**What the task requires**
Look through the entries for the string "less" and copy every line where it shows up.

○ ○ ○ ○ ○ ○ ○

Relaxed structures from a DFT study of these cases:
- tricarbonyl(2,3-dimethylbutadiene)ruthenium adsorbed on a full inhibitor layer of aniline (bound by aniline → C6H6N* + ½ H2; 4.5 per nm²) on bare TiN(100)
- the reaction Ru(dmbd)(CO)3 → Ru(dmbd)(CO)2* + CO* (Ru(dmbd)(CO)3 = tricarbonyl(2,3-dimethylbutadiene)ruthenium) at a full inhibitor layer of aniline (bound by aniline → C6H6N* + ½ H2; 4.5 per nm²) on bare TiN(100)
- the reaction [C6H6N]* + Ru(dmbd)(CO)3 → [C6H6N]Ru(dmbd)(CO)2* + CO (Ru(dmbd)(CO)3 = tricarbonyl(2,3-dimethylbutadiene)ruthenium) at a full inhibitor layer of aniline (bound by aniline → C6H6N* + ½ H2; 4.5 per nm²) on bare TiN(100)
- the reaction Ru(dmbd)(CO)3 → Ru(CO)3* + dmbd* (Ru(dmbd)(CO)3 = tricarbonyl(2,3-dimethylbutadiene)ruthenium) at a full inhibitor layer of aniline (bound by aniline → C6H6N* + ½ H2; 4.5 per nm²) on bare TiN(100)
- tricarbonyl(2,3-dimethylbutadiene)ruthenium adsorbed on a full inhibitor layer of aniline (bound by aniline → C6H6N* + ½ H2; 4.5 per nm²), less one molecule per cell, on bare TiN(100)
- the reaction Ru(dmbd)(CO)3 → Ru(dmbd)(CO)2* + CO* (Ru(dmbd)(CO)3 = tricarbonyl(2,3-dimethylbutadiene)ruthenium) at a full inhibitor layer of aniline (bound by aniline → C6H6N* + ½ H2; 4.5 per nm²), less one molecule per cell, on bare TiN(100)
- the reaction [C6H6N]* + Ru(dmbd)(CO)3 → [C6H6N]Ru(dmbd)(CO)2* + CO (Ru(dmbd)(CO)3 = tricarbonyl(2,3-dimethylbutadiene)ruthenium) at a full inhibitor layer of aniline (bound by aniline → C6H6N* + ½ H2; 4.5 per nm²), less one molecule per cell, on bare TiN(100)

They can include metastable forms and reference structures, such as a clean host or a free molecule. Learned potentials proposed many of the starting structures, and made any amorphous part.

A slab (C57H58N88O3RuTi80), relaxed in r2SCAN+rVV10 with the first 80 atoms held:
287
Lattice="13.3585 0 0 0 13.3585 0 0 0 30" pbc="T T F"
N 0 0 6
N 6.679 0 6
Ti 4.676 0.668 6
Ti 11.355 0.668 6
N 2.672 1.336 6
N 9.351 1.336 6
Ti 0.668 2.004 6
Ti 7.347 2.004 6
N 5.343 2.672 6
N 12.023 2.672 6
Ti 3.34 3.34 6
Ti 10.019 3.34 6
N 1.336 4.008 6
N 8.015 4.008 6
Ti 6.011 4.676 6
Ti 12.691 4.676 6
N 4.008 5.343 6
N 10.687 5.343 6
Ti 2.004 6.011 6
Ti 8.683 6.011 6
N 0 6.679 6
N 6.679 6.679 6
Ti 4.676 7.347 6
Ti 11.355 7.347 6
N 2.672 8.015 6
N 9.351 8.015 6
Ti 0.668 8.683 6
Ti 7.347 8.683 6
N 5.343 9.351 6
N 12.023 9.351 6
Ti 3.34 10.019 6
Ti 10.019 10.019 6
N 1.336 10.687 6
N 8.015 10.687 6
Ti 6.011 11.355 6
Ti 12.691 11.355 6
N 4.008 12.023 6
N 10.687 12.023 6
Ti 2.004 12.691 6
Ti 8.683 12.691 6
Ti 0 0 8.112
Ti 6.679 0 8.112
N 4.676 0.668 8.112
N 11.355 0.668 8.112
Ti 2.672 1.336 8.112
Ti 9.351 1.336 8.112
N 0.668 2.004 8.112
N 7.347 2.004 8.112
Ti 5.343 2.672 8.112
Ti 12.023 2.672 8.112
N 3.34 3.34 8.112
N 10.019 3.34 8.112
Ti 1.336 4.008 8.112
Ti 8.015 4.008 8.112
N 6.011 4.676 8.112
N 12.691 4.676 8.112
Ti 4.008 5.343 8.112
Ti 10.687 5.343 8.112
N 2.004 6.011 8.112
N 8.683 6.011 8.112
Ti 0 6.679 8.112
Ti 6.679 6.679 8.112
N 4.676 7.347 8.112
N 11.355 7.347 8.112
Ti 2.672 8.015 8.112
Ti 9.351 8.015 8.112
N 0.668 8.683 8.112
N 7.347 8.683 8.112
Ti 5.343 9.351 8.112
Ti 12.023 9.351 8.112
N 3.34 10.019 8.112
N 10.019 10.019 8.112
Ti 1.336 10.687 8.112
Ti 8.015 10.687 8.112
N 6.011 11.355 8.112
N 12.691 11.355 8.112
Ti 4.008 12.023 8.112
Ti 10.687 12.023 8.112
N 2.004 12.691 8.112
N 8.683 12.691 8.112
Ti 4.7 0.65 10.223
Ti 11.38 0.651 10.221
N 2.678 1.329 10.238
N 9.358 1.329 10.237
Ti 0.67 2.003 10.232
Ti 7.349 2.002 10.23
N 5.338 2.677 10.241
N 12.018 2.678 10.242
Ti 3.311 3.354 10.222
Ti 9.991 3.355 10.221
Ti 6.056 4.686 10.229
Ti 12.735 4.687 10.229
N 4.007 5.343 10.248
N 10.687 5.343 10.249
Ti 1.961 6.004 10.221
Ti 8.64 6.005 10.221
Ti 4.699 7.33 10.221
Ti 11.378 7.33 10.222
N 2.678 8.009 10.237
N 9.357 8.009 10.237
Ti 0.67 8.682 10.23
Ti 7.35 8.682 10.231
N 5.338 9.357 10.242
N 12.017 9.357 10.241
Ti 3.312 10.035 10.222
Ti 9.991 10.033 10.222
Ti 6.056 11.366 10.231
Ti 12.736 11.366 10.23
N 4.008 12.023 10.25
N 10.687 12.022 10.248
Ti 1.961 12.684 10.222
Ti 8.64 12.683 10.222
N 6.677 0.006 10.26
N 13.357 0.007 10.259
N 1.338 4.001 10.255
N 8.018 4.001 10.254
N 6.676 6.686 10.258
N 13.356 6.686 10.258
N 1.339 10.681 10.255
N 8.018 10.681 10.256
Ti 2.663 1.342 12.226
Ti 9.346 1.342 12.222
Ti 5.351 2.662 12.224
Ti 12.031 2.664 12.225
Ti 4.001 5.345 12.238
Ti 10.68 5.345 12.238
Ti 2.663 8.021 12.224
Ti 9.341 8.02 12.225
Ti 5.352 9.342 12.224
Ti 12.031 9.343 12.223
Ti 4.002 12.025 12.24
Ti 10.681 12.025 12.238
N 4.648 0.668 12.33
N 11.325 0.669 12.325
N 0.671 2.007 12.333
N 7.351 2.005 12.33
N 3.362 3.331 12.333
N 10.04 3.331 12.336
N 6.004 4.679 12.339
N 12.684 4.68 12.341
N 2.015 6.016 12.323
N 8.694 6.016 12.323
N 4.645 7.348 12.325
N 11.324 7.348 12.326
N 0.671 8.685 12.329
N 7.35 8.685 12.332
N 3.362 10.011 12.335
N 10.041 10.011 12.333
N 6.007 11.358 12.343
N 12.685 11.359 12.34
N 2.015 12.696 12.326
N 8.696 12.695 12.326
Ti 1.37 4.004 12.534
Ti 8.047 4.001 12.532
Ti 6.649 6.669 12.521
Ti 13.33 6.669 12.52
Ti 1.37 10.682 12.534
Ti 8.05 10.681 12.535
Ti 6.655 13.349 12.525
Ti 13.329 13.349 12.523
H 2.851 1.752 14.432
H 2.868 8.433 14.438
H 9.588 8.451 14.414
N 6.6 0.183 14.498
N 13.253 0.179 14.494
H 9.461 1.714 14.465
N 1.445 4.05 14.496
N 8.109 4.051 14.49
N 6.577 6.851 14.488
N 13.268 6.864 14.487
N 1.436 10.718 14.498
N 8.124 10.712 14.502
H 5.157 4.573 14.61
H 11.858 4.585 14.611
H 5.204 11.263 14.609
H 11.824 11.272 14.581
H 0.448 0.985 14.783
H 7.146 0.996 14.78
H 1.065 4.94 14.818
H 7.727 4.946 14.796
H 0.46 7.675 14.767
H 7.132 7.657 14.773
H 1.045 11.603 14.82
H 7.735 11.594 14.835
C 2.46 2.033 15.409
C 9.131 2.055 15.445
C 2.474 8.713 15.414
C 9.169 8.697 15.388
C 5.218 5.12 15.547
C 11.917 5.132 15.548
C 5.228 11.819 15.541
C 11.887 11.802 15.527
C 1.77 3.252 15.56
C 8.455 3.285 15.57
C 5.938 6.33 15.593
C 12.636 6.342 15.594
C 1.77 9.924 15.563
C 8.455 9.901 15.555
C 5.945 13.032 15.596
C 12.614 13.008 15.592
H 3.284 0.284 16.323
H 10.019 6.946 16.278
H 3.325 6.979 16.336
H 9.989 0.347 16.406
C 2.765 1.22 16.49
C 9.476 1.29 16.549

○ ○ ○ ○ ○ ○ ○

**Reply to the exercise**
- tricarbonyl(2,3-dimethylbutadiene)ruthenium adsorbed on a full inhibitor layer of aniline (bound by aniline → C6H6N* + ½ H2; 4.5 per nm²), less one molecule per cell, on bare TiN(100)
- the reaction Ru(dmbd)(CO)3 → Ru(dmbd)(CO)2* + CO* (Ru(dmbd)(CO)3 = tricarbonyl(2,3-dimethylbutadiene)ruthenium) at a full inhibitor layer of aniline (bound by aniline → C6H6N* + ½ H2; 4.5 per nm²), less one molecule per cell, on bare TiN(100)
- the reaction [C6H6N]* + Ru(dmbd)(CO)3 → [C6H6N]Ru(dmbd)(CO)2* + CO (Ru(dmbd)(CO)3 = tricarbonyl(2,3-dimethylbutadiene)ruthenium) at a full inhibitor layer of aniline (bound by aniline → C6H6N* + ½ H2; 4.5 per nm²), less one molecule per cell, on bare TiN(100)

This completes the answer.